» What you should do
The answer must restate every entry exactly as it appears.

» Raw data
First-principles data

- AlZn2AgSe4 in I-42m: hybrid DFT (HSE06) least vertical distance from the electrons' band to the next, near its edge, in HSE06, up to 5 eV 1.29 eV
- NdZnPO in R-3m: hybrid DFT (HSE06) (remark: without spin-orbit coupling) least vertical distance from the electrons' band to the next, near its edge, in HSE06, up to 5 eV 0.37 eV
- LaZnSbO in P4/nmm, carriers: both: hybrid DFT (HSE06) least vertical distance from the electrons' band to the next, near its edge, in HSE06, up to 5 eV 1.06 eV, hole mass in HSE06, in the lightest direction 0.24 mₑ, hole mass in HSE06, in the heaviest direction 2.01 mₑ, assured density-of-states mass of the holes in HSE06 0.42 mₑ, complexity factor of the holes in HSE06 1.4, assured complexity factor of the holes in HSE06 1.4
- half-Heusler NbIrGe in F-43m: hybrid DFT (HSE06) least vertical distance from the electrons' band to the next, near its edge, in HSE06, up to 5 eV 1.12 eV
- Ga2HgSi6Se2 in R-3m: hybrid DFT (HSE06) least vertical distance from the electrons' band to the next, near its edge, in HSE06, up to 5 eV 0.25 eV, limited density-of-states mass of the electrons in HSE06 1.10 mₑ
- half-Heusler NiTiGe in F-43m: hybrid DFT (HSE06) least vertical distance from the electrons' band to the next, near its edge, in HSE06, up to 5 eV 1.03 eV
- Sn2PbPoTe2 in Pnma: hybrid DFT (HSE06) least vertical distance from the electrons' band to the next, near its edge, in HSE06, up to 5 eV 0.08 eV
- AlSi4C4N in R3m: hybrid DFT (HSE06) least vertical distance from the electrons' band to the next, near its edge, in HSE06, up to 5 eV 0.86 eV
- ordered BaMg1.5Cd0.5As2 in C222, carriers: both: hybrid DFT (HSE06) least vertical distance from the electrons' band to the next, near its edge, in HSE06, up to 5 eV 0.03 eV, hole mass in HSE06, in the lightest direction 0.16 mₑ, hole mass in HSE06, in the heaviest direction 1.52 mₑ, assured density-of-states mass of the holes in HSE06 0.62 mₑ, complexity factor of the holes in HSE06 2.0, assured complexity factor of the holes in HSE06 2.0
- AlCuSi2P4 in I-4: hybrid DFT (HSE06) least vertical distance from the electrons' band to the next, near its edge, in HSE06, up to 5 eV 0.12 eV
- GaZnY2SiAsO2 in R3m: hybrid DFT (HSE06) least vertical distance from the electrons' band to the next, near its edge, in HSE06, up to 5 eV 0.63 eV, limited density-of-states mass of the electrons in HSE06 1.03 mₑ
- In11YN12 in P3m1: hybrid DFT (HSE06) least vertical distance from the electrons' band to the next, near its edge, in HSE06, up to 5 eV 0.58 eV
- indium(III) telluride in Cm, carriers: both: hybrid DFT (HSE06) least vertical distance from the electrons' band to the next, near its edge, in HSE06, up to 5 eV 0.10 eV, hole mass in HSE06, in the lightest direction 0.34 mₑ, hole mass in HSE06, in the heaviest direction 2.76 mₑ, assured density-of-states mass of the holes in HSE06 1.86 mₑ, complexity factor of the holes in HSE06 3.8, assured complexity factor of the holes in HSE06 3.8
- Sn5PoTe4 in I4/m, carriers: electrons: hybrid DFT (HSE06) least vertical distance from the electrons' band to the next, near its edge, in HSE06, up to 5 eV 0.32 eV
- cubic arsenic trioxide: hybrid DFT (HSE06) least vertical distance from the electrons' band to the next, near its edge, in HSE06, up to 5 eV 0.00 eV
- ZrSe2S in P2_1/m, carriers: electrons: hybrid DFT (HSE06) least vertical distance from the electrons' band to the next, near its edge, in HSE06, up to 5 eV 0.15 eV, limited density-of-states mass of the electrons in HSE06 0.76 mₑ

» Output of the exercise
First-principles data

- AlZn2AgSe4 in I-42m: hybrid DFT (HSE06) least vertical distance from the electrons' band to the next, near its edge, in HSE06, up to 5 eV 1.29 eV
- NdZnPO in R-3m: hybrid DFT (HSE06) (remark: without spin-orbit coupling) least vertical distance from the electrons' band to the next, near its edge, in HSE06, up to 5 eV 0.37 eV
- LaZnSbO in P4/nmm, carriers: both: hybrid DFT (HSE06) least vertical distance from the electrons' band to the next, near its edge, in HSE06, up to 5 eV 1.06 eV, hole mass in HSE06, in the lightest direction 0.24 mₑ, hole mass in HSE06, in the heaviest direction 2.01 mₑ, assured density-of-states mass of the holes in HSE06 0.42 mₑ, complexity factor of the holes in HSE06 1.4, assured complexity factor of the holes in HSE06 1.4
- half-Heusler NbIrGe in F-43m: hybrid DFT (HSE06) least vertical distance from the electrons' band to the next, near its edge, in HSE06, up to 5 eV 1.12 eV
- Ga2HgSi6Se2 in R-3m: hybrid DFT (HSE06) least vertical distance from the electrons' band to the next, near its edge, in HSE06, up to 5 eV 0.25 eV, limited density-of-states mass of the electrons in HSE06 1.10 mₑ
- half-Heusler NiTiGe in F-43m: hybrid DFT (HSE06) least vertical distance from the electrons' band to the next, near its edge, in HSE06, up to 5 eV 1.03 eV
- Sn2PbPoTe2 in Pnma: hybrid DFT (HSE06) least vertical distance from the electrons' band to the next, near its edge, in HSE06, up to 5 eV 0.08 eV
- AlSi4C4N in R3m: hybrid DFT (HSE06) least vertical distance from the electrons' band to the next, near its edge, in HSE06, up to 5 eV 0.86 eV
- ordered BaMg1.5Cd0.5As2 in C222, carriers: both: hybrid DFT (HSE06) least vertical distance from the electrons' band to the next, near its edge, in HSE06, up to 5 eV 0.03 eV, hole mass in HSE06, in the lightest direction 0.16 mₑ, hole mass in HSE06, in the heaviest direction 1.52 mₑ, assured density-of-states mass of the holes in HSE06 0.62 mₑ, complexity factor of the holes in HSE06 2.0, assured complexity factor of the holes in HSE06 2.0
- AlCuSi2P4 in I-4: hybrid DFT (HSE06) least vertical distance from the electrons' band to the next, near its edge, in HSE06, up to 5 eV 0.12 eV
- GaZnY2SiAsO2 in R3m: hybrid DFT (HSE06) least vertical distance from the electrons' band to the next, near its edge, in HSE06, up to 5 eV 0.63 eV, limited density-of-states mass of the electrons in HSE06 1.03 mₑ
- In11YN12 in P3m1: hybrid DFT (HSE06) least vertical distance from the electrons' band to the next, near its edge, in HSE06, up to 5 eV 0.58 eV
- indium(III) telluride in Cm, carriers: both: hybrid DFT (HSE06) least vertical distance from the electrons' band to the next, near its edge, in HSE06, up to 5 eV 0.10 eV, hole mass in HSE06, in the lightest direction 0.34 mₑ, hole mass in HSE06, in the heaviest direction 2.76 mₑ, assured density-of-states mass of the holes in HSE06 1.86 mₑ, complexity factor of the holes in HSE06 3.8, assured complexity factor of the holes in HSE06 3.8
- Sn5PoTe4 in I4/m, carriers: electrons: hybrid DFT (HSE06) least vertical distance from the electrons' band to the next, near its edge, in HSE06, up to 5 eV 0.32 eV
- cubic arsenic trioxide: hybrid DFT (HSE06) least vertical distance from the electrons' band to the next, near its edge, in HSE06, up to 5 eV 0.00 eV
- ZrSe2S in P2_1/m, carriers: electrons: hybrid DFT (HSE06) least vertical distance from the electrons' band to the next, near its edge, in HSE06, up to 5 eV 0.15 eV, limited density-of-states mass of the electrons in HSE06 0.76 mₑ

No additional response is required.